# Task instructions:
In the data below, locate each line with the word "r²SCAN" and list it.

Saved entries:
□ □ □
When CeCu2NpO2Se2 [#99] is calculated with r²SCAN, the formation energy is -2.07 eV/atom.
When Ba2OTe [#63] is calculated with r2SCAN+rVV10, the formation energy is -2.43 eV/atom.
When Zn2MnO4 [#95] is calculated with r2SCAN+U, the formation energy is -1.81 eV/atom.
We ran r²SCAN on Y3Ni4Si4 [#71] and found that its formation energy is -0.79 eV/atom.
When PbGaPuO5 [#15] is calculated with r2SCAN+U, the formation energy is -2.29 eV/atom.
We ran r2SCAN+U+rVV10 on C3H9F6N3O2V2 [P2221] and found that its formation energy is -1.34 eV/atom.
When LaScPt2 [#166] is calculated with r²SCAN, the formation energy is -1.21 eV/atom.
When SrNi4C [#191] is calculated with r²SCAN, the formation energy is 0.00 eV/atom.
□ □ □
# Written response:
When CeCu2NpO2Se2 [#99] is calculated with r²SCAN, the formation energy is -2.07 eV/atom.
We ran r²SCAN on Y3Ni4Si4 [#71] and found that its formation energy is -0.79 eV/atom.
When LaScPt2 [#166] is calculated with r²SCAN, the formation energy is -1.21 eV/atom.
When SrNi4C [#191] is calculated with r²SCAN, the formation energy is 0.00 eV/atom.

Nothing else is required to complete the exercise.